» WHAT YOU NEED TO DO: What you return should match the data below exactly, with every entry reproduced.

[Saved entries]

Calculated properties

We ran HSE06 on S on O's site next to a vacancy of O in bixbyite In2O3 (Ia-3) (in the lowest form on its migration path) (remark: a rival form or path lies close; not checked against measurements) and found that its P_min (q = +2, E_F at VBM), lowest principal value of the elastic dipole tensor P_ij (P > 0 for expansion) is 3.5 eV, its intermediate principal component of the defect elastic dipole in charge state +2, Fermi energy at the valence-band maximum, positive for a defect that expands the host is 12.4 eV and its largest elastic dipole eigenvalue at charge +2, Fermi energy at the valence-band maximum (positive if the lattice expands) is 20.2 eV.
When Cu(Mo) in α-moly disilicide is calculated with PBEsol (remark: not checked against measurements), the algebraically smallest eigenvalue of P_ij, the elastic dipole tensor (positive if the crystal expands) is -2.7 eV, the intermediate eigenvalue of the elastic dipole tensor (positive for lattice expansion) is 1.9 eV and the largest eigenvalue of the defect force-dipole tensor (positive when the defect expands the lattice) is 1.9 eV.
When the B(Al)-O(N) associate in w-aluminium nitride (lowest-energy configuration for each charge state) is calculated with HSE06 (remark: not checked against measurements), the P_min (q = -1, E_F at VBM), lowest principal value of the elastic dipole tensor P_ij (P > 0 for expansion) is -11.3 eV, the intermediate principal component of the defect elastic dipole in charge state -1, Fermi energy at the valence-band maximum, positive for a defect that expands the host is -7.9 eV and the largest elastic dipole eigenvalue at charge -1, Fermi energy at the valence-band maximum (positive if the lattice expands) is 8.4 eV.
When W on In's site next to a vacancy of Zn in InGaZnO4 (P2/m) (with its cations ordered, in its lowest form at each charge) is calculated with DD-r²SCAN (remark: not checked against measurements), the P_min (q = +1, E_F at VBM), lowest principal value of the elastic dipole tensor P_ij (P > 0 for expansion) is -9.6 eV, the intermediate principal component of the defect elastic dipole in charge state +1, Fermi energy at the valence-band maximum, positive for a defect that expands the host is -2.6 eV and the largest elastic dipole eigenvalue at charge +1, Fermi energy at the valence-band maximum (positive if the lattice expands) is -1.1 eV.
We ran DD-r²SCAN on the N(O)-Vac(O) associate in ordered Hf0.5Zr0.5O2 (Pc, no. 7) (ordered phase of the alloy, minimum-energy defect configuration at each q) (remark: the supercell may bias an open shell's anisotropy; not checked against measurements) and found that its P_min (q = 0), lowest principal value of the elastic dipole tensor P_ij (P > 0 for expansion) is -3.2 eV, its P_2 (q = 0), elastic dipole tensor eigenvalue with P_1 ≤ P_2 ≤ P_3 (positive for expansion) is 0.9 eV and its highest principal component of the elastic dipole tensor, P_max (charge state 0, positive for expansion of the host) is 4.5 eV.
We ran r²SCAN on the B(Mg)-Vac(Mg) associate in magnesium monoxide (Fm-3m, no. 225) (lowest-energy configuration for each charge state) (remark: not checked against measurements) and found that its P_min (q = +1, E_F at VBM), lowest principal value of the elastic dipole tensor P_ij (P > 0 for expansion) is 0.4 eV, its intermediate principal component of the defect elastic dipole in charge state +1, Fermi energy at the valence-band maximum, positive for a defect that expands the host is 4.9 eV and its largest elastic dipole eigenvalue at charge +1, Fermi energy at the valence-band maximum (positive if the lattice expands) is 10.6 eV.
When H(i) in sphalerite zinc monoselenide (in the most stable geometry along its diffusion pathway) is calculated with PBEsol (remark: not checked against measurements), the P_min (q = +1, E_F at VBM), lowest principal value of the elastic dipole tensor P_ij (P > 0 for expansion) is 5.4 eV, the intermediate principal component of the defect elastic dipole in charge state +1, Fermi energy at the valence-band maximum, positive for a defect that expands the host is 5.4 eV and the largest elastic dipole eigenvalue at charge +1, Fermi energy at the valence-band maximum (positive if the lattice expands) is 7.5 eV.
When a vacancy of O in θ-Al2O3 (C2/m) (in its lowest form at each charge) is calculated with DD-r²SCAN (remark: not checked against measurements), the P_min (q = +2, E_F at VBM), lowest principal value of the elastic dipole tensor P_ij (P > 0 for expansion) is -1.0 eV, the intermediate principal component of the defect elastic dipole in charge state +2, Fermi energy at the valence-band maximum, positive for a defect that expands the host is -0.3 eV and the largest elastic dipole eigenvalue at charge +2, Fermi energy at the valence-band maximum (positive if the lattice expands) is 11.1 eV.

» SOLUTION TO THIS TASK:
Calculated properties

We ran HSE06 on S on O's site next to a vacancy of O in bixbyite In2O3 (Ia-3) (in the lowest form on its migration path) (remark: a rival form or path lies close; not checked against measurements) and found that its P_min (q = +2, E_F at VBM), lowest principal value of the elastic dipole tensor P_ij (P > 0 for expansion) is 3.5 eV, its intermediate principal component of the defect elastic dipole in charge state +2, Fermi energy at the valence-band maximum, positive for a defect that expands the host is 12.4 eV and its largest elastic dipole eigenvalue at charge +2, Fermi energy at the valence-band maximum (positive if the lattice expands) is 20.2 eV.
When Cu(Mo) in α-moly disilicide is calculated with PBEsol (remark: not checked against measurements), the algebraically smallest eigenvalue of P_ij, the elastic dipole tensor (positive if the crystal expands) is -2.7 eV, the intermediate eigenvalue of the elastic dipole tensor (positive for lattice expansion) is 1.9 eV and the largest eigenvalue of the defect force-dipole tensor (positive when the defect expands the lattice) is 1.9 eV.
When the B(Al)-O(N) associate in w-aluminium nitride (lowest-energy configuration for each charge state) is calculated with HSE06 (remark: not checked against measurements), the P_min (q = -1, E_F at VBM), lowest principal value of the elastic dipole tensor P_ij (P > 0 for expansion) is -11.3 eV, the intermediate principal component of the defect elastic dipole in charge state -1, Fermi energy at the valence-band maximum, positive for a defect that expands the host is -7.9 eV and the largest elastic dipole eigenvalue at charge -1, Fermi energy at the valence-band maximum (positive if the lattice expands) is 8.4 eV.
When W on In's site next to a vacancy of Zn in InGaZnO4 (P2/m) (with its cations ordered, in its lowest form at each charge) is calculated with DD-r²SCAN (remark: not checked against measurements), the P_min (q = +1, E_F at VBM), lowest principal value of the elastic dipole tensor P_ij (P > 0 for expansion) is -9.6 eV, the intermediate principal component of the defect elastic dipole in charge state +1, Fermi energy at the valence-band maximum, positive for a defect that expands the host is -2.6 eV and the largest elastic dipole eigenvalue at charge +1, Fermi energy at the valence-band maximum (positive if the lattice expands) is -1.1 eV.
We ran DD-r²SCAN on the N(O)-Vac(O) associate in ordered Hf0.5Zr0.5O2 (Pc, no. 7) (ordered phase of the alloy, minimum-energy defect configuration at each q) (remark: the supercell may bias an open shell's anisotropy; not checked against measurements) and found that its P_min (q = 0), lowest principal value of the elastic dipole tensor P_ij (P > 0 for expansion) is -3.2 eV, its P_2 (q = 0), elastic dipole tensor eigenvalue with P_1 ≤ P_2 ≤ P_3 (positive for expansion) is 0.9 eV and its highest principal component of the elastic dipole tensor, P_max (charge state 0, positive for expansion of the host) is 4.5 eV.
We ran r²SCAN on the B(Mg)-Vac(Mg) associate in magnesium monoxide (Fm-3m, no. 225) (lowest-energy configuration for each charge state) (remark: not checked against measurements) and found that its P_min (q = +1, E_F at VBM), lowest principal value of the elastic dipole tensor P_ij (P > 0 for expansion) is 0.4 eV, its intermediate principal component of the defect elastic dipole in charge state +1, Fermi energy at the valence-band maximum, positive for a defect that expands the host is 4.9 eV and its largest elastic dipole eigenvalue at charge +1, Fermi energy at the valence-band maximum (positive if the lattice expands) is 10.6 eV.
When H(i) in sphalerite zinc monoselenide (in the most stable geometry along its diffusion pathway) is calculated with PBEsol (remark: not checked against measurements), the P_min (q = +1, E_F at VBM), lowest principal value of the elastic dipole tensor P_ij (P > 0 for expansion) is 5.4 eV, the intermediate principal component of the defect elastic dipole in charge state +1, Fermi energy at the valence-band maximum, positive for a defect that expands the host is 5.4 eV and the largest elastic dipole eigenvalue at charge +1, Fermi energy at the valence-band maximum (positive if the lattice expands) is 7.5 eV.
When a vacancy of O in θ-Al2O3 (C2/m) (in its lowest form at each charge) is calculated with DD-r²SCAN (remark: not checked against measurements), the P_min (q = +2, E_F at VBM), lowest principal value of the elastic dipole tensor P_ij (P > 0 for expansion) is -1.0 eV, the intermediate principal component of the defect elastic dipole in charge state +2, Fermi energy at the valence-band maximum, positive for a defect that expands the host is -0.3 eV and the largest elastic dipole eigenvalue at charge +2, Fermi energy at the valence-band maximum (positive if the lattice expands) is 11.1 eV.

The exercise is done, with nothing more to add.